**WORK INSTRUCTION:**
Once you find the line with "Rough figures, taken" in the data that follows, repeat it and every line after it exactly, through the line with "ML-estimated r²SCAN+rVV10 predicts that a film of Pt3Ge2(100)".

**RECORDED INFORMATION:**
These calculated values have been blurred a little, so none is exact

Q: What does approximate HSE06 give for Ga on the Mg site next to Li on the Mg site in rock-salt MgO?
A: The fixed-charge binding energy (q = +1) is -0.09 eV.

Task: estimate the approximate HSE06 result for La on Hf's site next to La on Hf's site in zircon-type HfSiO4.
Answer: binding energy with pair and constituents neutral -0.25 eV

Task: estimate the approximate HSE06 result for Ge at a site normally held by Zr with Nb on the Zr sublattice as its nearest neighbour in monoclinic ZrO2.
Answer: binding energy for Ge_Zr(+1) + Nb_Zr(+1) → Ge_Zr–Nb_Zr(+2) -0.21 eV

Q: What does approximate HSE06 give for the Si_Hf-V_O pair in polar orthorhombic HfO2?
A: The binding energy, neutral complex from neutral partners is 0.35 eV.

Task: estimate the approximate HSE06 result for S in place of one As atom beside substitutional Cu on the Ga sublattice in cubic GaAs.
Answer: equilibrium binding energy at the valence band's top 0.21 eV

Q: What does approximate HSE06 give for silicon on the hafnium site paired with a W_Hf substitution in HfZrO4 (Pc) (an ordered alloy) (remark: some electrons of Si_Hf–W_Hf(-6) may be the host's own; Si_Hf–W_Hf(-6) may not be converged; the host may rearrange around Si_Hf–W_Hf(-6); some electrons of Si_Hf(-2) may be the host's own; some electrons of W_Hf(-4) may be the host's own)?
A: The energy gain upon Si_Hf(-2) + W_Hf(-4) → Si_Hf–W_Hf(-6) is -0.7 eV.

Q: What does approximate HSE06 give for a complex of a single Ga atom replacing Si and a single C atom replacing Si at nearest-neighbour separation in α-quartz SiO2?
A: The defect-pair binding energy for C_Si(0) + Ga_Si(0) → C_Si–Ga_Si(0) is 1.56 eV.

Task: estimate the approximate HSE06 result for an empty Al lattice site next to a vacancy on the As sublattice in zinc-blende AlAs (remark: v_Al(+1) can rearrange into a lower defect; v_Al can rearrange into a lower defect).
Answer: complex binding energy with E_F at the valence band's top 2.13 eV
Estimates for ideal, clean interfaces

[ML-estimated r²SCAN+rVV10] orthorhombic Ru₂Si(001)/cubic Nb₃Ge(100): work of separation (WoS) = 4.59 J/m^2
[ML-estimated r²SCAN+rVV10] tetragonal NdOBr(001)/orthorhombic NdScO₃(101): work of separation (WoS) = 0.58 J/m^2
[ML-estimated r²SCAN+rVV10] Immm CsS(010) on P63mc CdBr2(0001) [4H polytype]: work of separation (WoS) = 0.22 J/m^2
[ML-estimated r²SCAN+rVV10] Fm-3m Cu(100) on Pm-3m TbHg(111): work of separation (WoS) = 2.45 J/m^2
[ML-estimated r²SCAN+rVV10] monoclinic Ta₂Te₃(201̄)/orthorhombic Pt₂Ge₃(201): work of separation (WoS) = 0.7 J/m^2
[ML-estimated r²SCAN+rVV10] orthorhombic V₃B₄(110)/cubic ZrC(100): work of separation (WoS) = 3.22 J/m^2
[ML-estimated r²SCAN+rVV10] hexagonal Ni₃N(0001)/cubic KTaO₃(110) (remark: this method failed a lab check: work of separation): work of separation (WoS) = 1.38 J/m^2
[ML-estimated r²SCAN+rVV10] orthorhombic ScGe₂(010)/cubic LiBr(110) (remark: this method failed a lab check: work of separation): work of separation (WoS) = 0.63 J/m^2
[ML-estimated r²SCAN+rVV10] tetragonal TiGa₃(001)/cubic LiZn(100): work of separation (WoS) = 2 J/m^2
[ML-estimated r²SCAN+rVV10] hexagonal Be(0001)/tetragonal Ba₂ZnN₂(101) (remark: this method failed a lab check: work of separation): work of separation (WoS) = 0.82 J/m^2
[ML-estimated r²SCAN+rVV10] hexagonal Pt₂Si₃(0001)/hexagonal InGaO₃(101̄2) (remark: this method failed a lab check: work of separation): work of separation (WoS) = 2.19 J/m^2
[ML-estimated r²SCAN+rVV10] hexagonal ThIr₅(0001)/tetragonal IrO₂(100): work of separation (WoS) = 3.72 J/m^2
[ML-estimated r²SCAN+rVV10] trigonal CaCd₂Sb₂(0001)/cubic InP(111)B: work of separation (WoS) = 1.05 J/m^2
[ML-estimated r²SCAN+rVV10] Pm-3n Nb3Pt(110) on I-42d ZnSnSb2(110) (remark: this method failed a lab check: work of separation): work of separation (WoS) = 2.8 J/m^2
[ML-estimated r²SCAN+rVV10] cubic ScAl₃(100)/cubic V₃Sb(110): work of separation (WoS) = 4.37 J/m^2
[ML-estimated r²SCAN+rVV10] cubic GaP(110)/cubic Li₂AgSb(110): work of separation (WoS) = 0.84 J/m^2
Machine-learning estimates, not calculations

[estimated HSE06] sinoite (Si2N2O), Ti at a Si site next to interstitial H (remark: shallow levels aren't counted): transition level for -2/-3 relative to the VBM = 6.52 eV
[surrogate HSE06] HfSiO4 (I41/amd), Mg at a site normally held by Si directly beside Ga substituting for Hf: binding energy of the -2 complex = 0.43 eV
[surrogate HSE06] wurtzite GaN, Hf on Ga's site next to interstitial H: charge-neutral pair binding energy = 1.92 eV
[ML-predicted HSE06] 3C-SiC, nearest-neighbor pair of a Sc_C substitution and substitutional boron on the silicon sublattice: defect-pair binding energy for B_Si(0) + Sc_C(+2) → B_Si–Sc_C(+2) = 2.73 eV
[surrogate HSE06] quartz (SiO2) (P3221), interstitial Li next to interstitial Si (remark: shallow levels aren't counted): distance of the +3/+1 level below the conduction band = 4.55 eV
[ML-HSE06] SiGe, ordered as zinc blende (the real alloy is random), complex of a C_Ge substitution and an extra, interstitial Be atom: pair binding energy (C_Ge(0) + Be_i(0) → C_Ge–Be_i(0)) = 0.72 eV
[ML-HSE06] α-quartz GeO2 (P3121), single Zr atom replacing Ge and a vacancy on the Ge sublattice on neighbouring sites (remark: shallow levels aren't counted): (0/-1) level measured from the valence band maximum = 2.93 eV
[ML-estimated HSE06] ZrO2, -6 state of substitutional Be on the Zr sublattice diffusing with a Zr vacancy, monoclinic: rate-limiting migration barrier = 1.89 eV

Calculated results with some random noise added

Task: estimate the approximate HSE result for the complex formed by a Ga dopant on an Al site and a Ti dopant on an Al site in AlN.
Answer: donor level (1+/0) above Ev 3.77 eV

Task: estimate the approximate HSE result for a N dopant on an O site in A-type La2O3.
Answer: acceptor level (0/1-) above Ev 2.26 eV

Q: What does approximate HSE give for the complex formed by a C dopant on an O site and a S dopant on an O site in m-HfO2 (remark: a level of C_O–S_O may be missing)?
A: The donor level (1+/0) above Ev is 2.93 eV.

Q: What does approximate HSE give for Ge on Ga's site next to a vacancy of N in wurtzite GaN (space group P63mc)?
A: The double donor level (2+/1+) above Ev is 2 eV.

Task: estimate the approximate HSE result for the complex formed by a Mg dopant on a B site and a Mg dopant on a B site in c-BN.
Answer: acceptor level (0/1-) above Ev 1.11 eV

Task: estimate the approximate HSE result for the complex formed by a substitutional S dopant and an interstitial F atom in Si.
Answer: donor level (1+/0) above Ev 0.92 eV

Q: What does approximate HSE give for a Mg dopant on a Si site in α-quartz SiO2 (remark: the host may rearrange around Mg_Si(+1); a lower state of Mg_Si(+1) may be missing; the host may rearrange around Mg_Si(0))?
A: The donor level (1+/0) above Ev is 1.31 eV.

Q: What does approximate HSE give for the complex formed by a B dopant on a Si site and a P dopant on a Si site in sinoite (Si2N2O) (remark: some electrons of B_Si–P_Si(-4) may be the host's own; B_Si–P_Si(-4) may not be converged; the host may rearrange around B_Si–P_Si(-4))?
A: The transition level (2-/4-) above Ev is 6.28 eV.

Q: What does approximate HSE give for the complex formed by a Ca dopant on an Al site and a Zr dopant on an Al site in α-Al2O3?
A: The double donor level (2+/1+) above Ev is 0.01 eV.

Task: estimate the approximate HSE result for the complex formed by a C dopant on an O site and a Sn dopant on an In site in bixbyite In2O3 (remark: C_O–Sn_In(+5) may not be converged).
Answer: transition level (5+/2+) above Ev 2.54 eV

Q: What does approximate HSE give for the complex formed by an Al dopant on a Zr site and an O monovacancy in HfZrO4 (space group Pc) (ordered alloy phase)?
A: The acceptor level (0/1-) above Ev is 4.91 eV.

Task: estimate the approximate HSE result for the complex formed by a C-on-Si antisite and a C-on-Si antisite in 4H-SiC (space group P63mc).
Answer: donor level (1+/0) above Ev -0.31 eV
Rough figures, taken from calculations and perturbed at random

## α-quartz SiO2 (space group P3221), C on Si's site next to interstitial Cu
approximate hybrid DFT (HSE06) results
remark: the host may rearrange around C_Si–Cu_i(-1); C_Si–Cu_i can rearrange into a lower defect
transition level above valence band (0/-1): 5.07 eV

## m-hafnium(IV) oxide, Al on the Hf site (AlHf)
approximate hybrid DFT (HSE06) results
remark: the host may rearrange around Al_Hf(+1)
transition level above valence band (+1/0): 0.45 eV

## alpha-aluminum(III) oxide (space group R$\bar{3}$c), Ga–N complex (GaAl–NO)
approximate hybrid DFT (HSE06) results
remark: Ga_Al–N_O(+4) may not be converged
transition level above valence band (+4/+3): 0.2 eV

Surrogate-model predictions

Crystal  Theory  Remark  Ideal work of separation [J/m^2]
Pt(111)/SrSi<sub>6</sub>N<sub>8</sub>(100) interface  ML-estimated r2SCAN+rVV10  this method failed a lab check: work of separation  2.46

Estimated by a model fitted to DFT

According to estimated r2SCAN+rVV10, TaO₂(110) (P4₂/mnm) covered by Pt₃Ge(101) (I4/mcm) has an ideal work of separation (W_sep) of 1.7 J/m².
At the estimated r2SCAN+rVV10 level, Be(0001) bonded to scheelite-structured HfGeO₄(001) (remark: this method failed a lab check: a work of adhesion's change between two substrates) shows a separation work of 1.3 J/m².
At the estimated r2SCAN+rVV10 level, NaErS₂(101̄4) (R3̄m) covered by ZnGa₂Se₄(001) (I4̄) shows an ideal work of separation (W_sep) of 1 J/m².
At the estimated r2SCAN+rVV10 level, R-3m B13C2(0001) on Pnnm FeP2(010) (remark: this method failed a lab check: work of separation) shows an ideal work of separation (W_sep) of 4.2 J/m².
Surrogate-model predictions

Calculations on YSi (010) grown on hexagonal GaN (0001)A with ML-predicted r2SCAN+rVV10 (remark: this method failed a lab check: work of separation) yield a work of separation per unit area of 3.14 J/m2.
Estimated by a model fitted to DFT

ML-estimated r²SCAN+rVV10 predicts that a film of TaO2(110) (P42/mnm) on La2Si2O7(001) (P21/c) (remark: this method failed a lab check: work of separation) has a work of separation of 1.4 J/m².
ML-estimated r²SCAN+rVV10 predicts that a film of Pt3Ge2(100) (Pnma) on Co(110) (Fm-3m) has a work of separation of 4.04 J/m².
ML-estimated r²SCAN+rVV10 gives a film of Mo2GaC(0001) (P63/mmc) on Rb3AuO(110) (Pm-3m) (remark: this method failed a lab check: work of separation) a work of separation of 0.57 J/m².
ML-estimated r²SCAN+rVV10 gives a film of SnO2(110) (P42/mnm) on Tl2PtCl6(110) (Fm-3m) a work of separation of 0.47 J/m².
ML-estimated r²SCAN+rVV10 predicts that I4/mmm TiAl3(101) on Cmcm ZrSi(010) has a work of separation of 2.9 J/m².
ML-estimated r²SCAN+rVV10 gives a film of Y3Ge4(001) (Cmcm) on PdHg(111) (P4/mmm) a work of separation of 2.62 J/m².
ML-estimated r²SCAN+rVV10 predicts that a film of TaS2(0001) (P63/mmc) on Er(0001) (P63/mmc) has a work of separation of 3.25 J/m².
ML-estimated r²SCAN+rVV10 predicts that a film of NaMgF3(010) (Pnma) on AlP(110) (F-43m) has a work of separation of 0.75 J/m².
ML-estimated r²SCAN+rVV10 gives In(101) in contact with molybdenum disilicide-structured MoSi2(101) (remark: this method has passed no lab check, and failed one on pairs that react) a work of separation of 1.7 J/m².
ML-estimated r²SCAN+rVV10 gives a film of KH(110) (Fm-3m) on SrZrO3(110) (Pm-3m) a work of separation of 0.9 J/m².
ML-estimated r²SCAN+rVV10 gives Pm-3m SrHg(100) on P-31m BaSb2O6(10-12) (remark: this method failed a lab check: work of separation) a work of separation of 2.66 J/m².
ML-estimated r²SCAN+rVV10 gives P63/mmc V2GaC(0001) on Pm-3m LaMg(100) a work of separation of 2.74 J/m².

Surrogate-model predictions

With estimated r²SCAN+rVV10, we obtain for RhTe (10-10) on top of Sr2SnS4 (010) (remark: this method failed a lab check: work of separation) an interfacial work of separation of 0.58 J m-2.
Calculations on MoN (11-20) on top of tetragonal MoO2 (100) with estimated r²SCAN+rVV10 yield an interfacial work of separation of 2.67 J m-2.
Calculations on Rh(111) on PdSi(011) (MnP structure) with estimated r²SCAN+rVV10 (remark: this method has passed no lab check, and failed one on pairs that react) yield an interfacial work of separation of 3.92 J m-2.
With estimated r²SCAN+rVV10, we obtain for Al (110) on top of CaMg2As2 (10-11) (remark: this method failed a lab check: work of separation) an interfacial work of separation of 0.88 J m-2.
Calculations on FeP2 (010) on top of Ba3SiO5 (110) with estimated r²SCAN+rVV10 yield an interfacial work of separation of 1.25 J m-2.
With estimated r²SCAN+rVV10, we obtain for Co (0001) deposited on Al2SiO5 (101) (andalusite structure) (remark: this method failed a lab check: a work of adhesion's change between two substrates) an interfacial work of separation of 0.98 J m-2.
Calculations on Fd-3m MgCu2(110) on Pnma Sb2Se3(100) with estimated r²SCAN+rVV10 (remark: this method failed a lab check: work of separation) yield an interfacial work of separation of 1.35 J m-2.
Calculations on Ta2Ni (110) on top of CaPdF6 (01-12) with estimated r²SCAN+rVV10 (remark: this method failed a lab check: work of separation) yield an interfacial work of separation of 6.27 J m-2.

Estimated by a model fitted to DFT

* P4/mmm MnAl(201) on Pm-3m TbZn(110): ML-estimated r2SCAN+rVV10 work of separation 2.69 J/m²
* L12 NbRh₃(110)/chalcopyrite CaGeN₂(110) stack: ML-estimated r2SCAN+rVV10 (remark: this method failed a lab check: work of separation) work of separation 3.03 J/m²
* rhombohedral TiNb₃O₆(101̄1)/cubic PbTiO₃(110) stack: ML-estimated r2SCAN+rVV10 work of separation 1.78 J/m²
* face-centered cubic Pt(111)/P-AuBr(001) stack: ML-estimated r2SCAN+rVV10 (remark: this method failed a lab check: work of separation) work of separation 0.65 J/m²
* cubic Fe(110)/tetragonal CuAl₂(211) stack: ML-estimated r2SCAN+rVV10 work of separation 4.1 J/m²
* orthorhombic Ba₂ZnAs₂(010)/β-Zr₂N₂S(0001) stack: ML-estimated r2SCAN+rVV10 work of separation 0.9 J/m²
* Cmcm LaRh(001) on I4/mcm W2B(001): ML-estimated r2SCAN+rVV10 work of separation 3.32 J/m²
* cubic Ca₃SnO(110)/trigonal BeF₂(101̄1) stack: ML-estimated r2SCAN+rVV10 work of separation 1.24 J/m²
Estimates only: a machine-learned model predicted what each named method would give, and no value below is a calculation or measurement. Some random noise has been added.

Entry for Br on O's site next to Na on Ti's site in rutile TiO2 (P42/mnm): estimated HSE06 Eb (positive means attraction) for neutral pair from neutral constituents = 3.77 eV.
Density functional theory with estimated HSE06 puts the pair binding energy for neutral defects (energy cost of separating the pair) for the H–Ca complex (H_i–Ca_Si) in 3C-SiC at 2.9 eV.
If estimated HSE06 is used for the (Sn(Al)–Ni(La)) defect complex in rhombohedral perovskite LaAlO3, the resulting binding energy (positive = bound) for neutral defects is 1.4 eV.
Estimated HSE06 predicts the binding energy (positive if they attract) (between neutral defects) for oxygen at an interstitial site next to substitutional antimony on the selenium site (O_{i}–Sb_{Se}) in cubic ZnSe to be about 1.3 eV.
For a system consisting of a vacancy of Se next to interstitial Cr in zinc-blende ZnSe (F-43m), the estimated HSE06 binding energy (positive if they attract) (between neutral defects) is 1.99 eV.
The pairing energy for neutral pair from neutral constituents (positive = bound) that estimated HSE06 assigns to the vacancy-P pair (V_Mg–P_Mg) in rock-salt MgO is about 5.72 eV.
With estimated HSE06, the binding energy (positive if they attract) (between neutral defects) for the S$_\text{i}$–N$_\text{i}$ pair in cubic diamond (carbon) is about 5.9 eV.
Surrogate-model predictions

wurtzite AlN [P63mc], Y on Al's site next to interstitial C by estimated HSE (remark: shallow levels aren't counted) -> (2+/4+) defect level above the top of the valence band 0.74 eV
CuAu-I ordered In0.5Ga0.5As, Zn_Ga–Cd_In center, chemically ordered alloy by surrogate HSE (remark: shallow levels aren't counted) -> (1-/0) defect level above the top of the valence band 0.07 eV
θ-Al2O3, K_i–Cr_i center by ML-predicted HSE (remark: shallow levels aren't counted) -> (1+/2+) defect level above the top of the valence band 4.19 eV
low quartz (O2Si), V_O–P_O center by estimated HSE (remark: shallow levels aren't counted) -> (1+/2+) defect level above the top of the valence band 1.32 eV
monoclinic O2Zr [P2_1/c, No. 14], C_i–Ga_Zr center by surrogate HSE (remark: shallow levels aren't counted) -> (1-/0) defect level above the top of the valence band 3.44 eV
cubic AsGa, Si_As–Sc_Ga center by ML-HSE (remark: shallow levels aren't counted) -> (1-/0) defect level above the top of the valence band 0.15 eV
3C-GaP, V_P–Se_P center by ML-HSE (remark: shallow levels aren't counted) -> (1-/0) defect level above the top of the valence band 1.76 eV
BN [F-43m], Mg on B's site next to a vacancy of B by surrogate HSE (remark: shallow levels aren't counted) -> (4-/3-) defect level above the top of the valence band 4.5 eV
bixbyite O3Y2, H_i–Zn_Y center by surrogate HSE (remark: shallow levels aren't counted) -> (0/1+) defect level above the top of the valence band 0.8 eV
HfO2 [Pca21], Y on Hf's site next to interstitial Na by ML-predicted HSE (remark: shallow levels aren't counted) -> (0/1+) defect level above the top of the valence band 0.44 eV
4H-CSi, P_Si–Al_C center by ML-HSE (remark: shallow levels aren't counted) -> (1+/2+) defect level above the top of the valence band 0.29 eV
rutile GeO2 [P42/mnm], Te on O's site next to interstitial N by ML-estimated HSE (remark: shallow levels aren't counted) -> (2+/3+) defect level above the top of the valence band 1.11 eV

Surrogate-model predictions

P3121 GeO2(10-11) on Fmmm Cs2P3(001) / ML-predicted r2SCAN+rVV10 / work of separation per unit area: 0.7 J m⁻²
Machine-learning estimates, not calculations

Al2O3 (R-3c), Fe migration by the interstitial mechanism, corundum, charge +4; surrogate DFT-r2SCAN; migration barrier 4.12 eV
germanium(IV) oxide (P4<sub>2</sub>/mnm, No. 136), vacancy-mediated C diffusion on the O sublattice, rutile, charge state 0; surrogate DFT-r2SCAN; migration barrier 2.84 eV
zinc monosulfide (F-43m, No. 216), Be diffusing interstitially, zinc-blende, charge state +2; ML-DFT-HSE06; migration barrier 0.85 eV
SiC (F-43m), H migration by the vacancy mechanism, 3C, on Si's site, paired with a vacancy of Si, charge 0; ML-DFT-HSE06; migration barrier 5.09 eV
tin(II) oxide (P4/nmm, No. 129), Ti diffusing interstitially, tetragonal, charge state 0; ML-estimated DFT-r2SCAN; migration barrier 1.11 eV
Au (Fm-3m), H migration by the vacancy mechanism, fcc, on Au's site, paired with a vacancy of Au; ML-DFT-r2SCAN; migration barrier 0.32 eV
zinc monoxide, Cu diffusing interstitially, charge state +2; surrogate DFT-HSE06; migration barrier 0.62 eV
lanthanum aluminium oxide (R-3c, No. 167), Ga diffusing interstitially, rhombohedral, charge state +1; ML-DFT-r2SCAN; migration barrier 1.18 eV
tin(IV) oxide (P4<sub>2</sub>/mnm, No. 136), vacancy-mediated Re diffusion on the Sn sublattice, rutile, charge state -1; surrogate DFT-r2SCAN; migration barrier 3.84 eV
zinc monoselenide, vacancy-mediated Ta diffusion on the Zn sublattice, charge state +1; ML-DFT-r2SCAN; migration barrier 1.77 eV
lanthanum sesquioxide (P-3m1, No. 164), As diffusing interstitially, hexagonal, charge state +1; ML-DFT-r2SCAN; migration barrier 1.1 eV
hafnium(IV) oxide (P2<sub>1</sub>/c, No. 14), Fe diffusing interstitially, monoclinic, charge state 0; ML-estimated DFT-HSE06; migration barrier 2.35 eV
Y3Al5O12 (Ia-3d), Sc migration by the interstitial mechanism, garnet, charge +3; ML-estimated DFT-HSE06; migration barrier 1.09 eV
aluminium nitride, Ru diffusing interstitially, charge state +3; ML-DFT-HSE06; migration barrier 2.47 eV
aluminium arsenide, vacancy-mediated N diffusion on the As sublattice, charge state +1; ML-predicted DFT-HSE06; migration barrier 2.73 eV
gallium monophosphide, vacancy-mediated Li diffusion on the Ga sublattice, charge state -5; ML-estimated DFT-r2SCAN; migration barrier 1.86 eV
germanium, vacancy-mediated Se diffusion on the Ge sublattice, charge state 0; estimated DFT-HSE06; migration barrier 1.51 eV
YOF (R-3m), Br migration by the interstitial mechanism, rhombohedral, charge +3; surrogate DFT-r2SCAN; migration barrier 1.93 eV
titanium(IV) oxide (I4<sub>1</sub>/amd, No. 141), vacancy-mediated Ca diffusion on the Ti sublattice, anatase, charge state -6; surrogate DFT-HSE06; migration barrier 2.18 eV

**TASK SOLUTION:**
Rough figures, taken from calculations and perturbed at random

## α-quartz SiO2 (space group P3221), C on Si's site next to interstitial Cu
approximate hybrid DFT (HSE06) results
remark: the host may rearrange around C_Si–Cu_i(-1); C_Si–Cu_i can rearrange into a lower defect
transition level above valence band (0/-1): 5.07 eV

## m-hafnium(IV) oxide, Al on the Hf site (AlHf)
approximate hybrid DFT (HSE06) results
remark: the host may rearrange around Al_Hf(+1)
transition level above valence band (+1/0): 0.45 eV

## alpha-aluminum(III) oxide (space group R$\bar{3}$c), Ga–N complex (GaAl–NO)
approximate hybrid DFT (HSE06) results
remark: Ga_Al–N_O(+4) may not be converged
transition level above valence band (+4/+3): 0.2 eV

Surrogate-model predictions

Crystal  Theory  Remark  Ideal work of separation [J/m^2]
Pt(111)/SrSi<sub>6</sub>N<sub>8</sub>(100) interface  ML-estimated r2SCAN+rVV10  this method failed a lab check: work of separation  2.46

Estimated by a model fitted to DFT

According to estimated r2SCAN+rVV10, TaO₂(110) (P4₂/mnm) covered by Pt₃Ge(101) (I4/mcm) has an ideal work of separation (W_sep) of 1.7 J/m².
At the estimated r2SCAN+rVV10 level, Be(0001) bonded to scheelite-structured HfGeO₄(001) (remark: this method failed a lab check: a work of adhesion's change between two substrates) shows a separation work of 1.3 J/m².
At the estimated r2SCAN+rVV10 level, NaErS₂(101̄4) (R3̄m) covered by ZnGa₂Se₄(001) (I4̄) shows an ideal work of separation (W_sep) of 1 J/m².
At the estimated r2SCAN+rVV10 level, R-3m B13C2(0001) on Pnnm FeP2(010) (remark: this method failed a lab check: work of separation) shows an ideal work of separation (W_sep) of 4.2 J/m².
Surrogate-model predictions

Calculations on YSi (010) grown on hexagonal GaN (0001)A with ML-predicted r2SCAN+rVV10 (remark: this method failed a lab check: work of separation) yield a work of separation per unit area of 3.14 J/m2.
Estimated by a model fitted to DFT

ML-estimated r²SCAN+rVV10 predicts that a film of TaO2(110) (P42/mnm) on La2Si2O7(001) (P21/c) (remark: this method failed a lab check: work of separation) has a work of separation of 1.4 J/m².
ML-estimated r²SCAN+rVV10 predicts that a film of Pt3Ge2(100) (Pnma) on Co(110) (Fm-3m) has a work of separation of 4.04 J/m².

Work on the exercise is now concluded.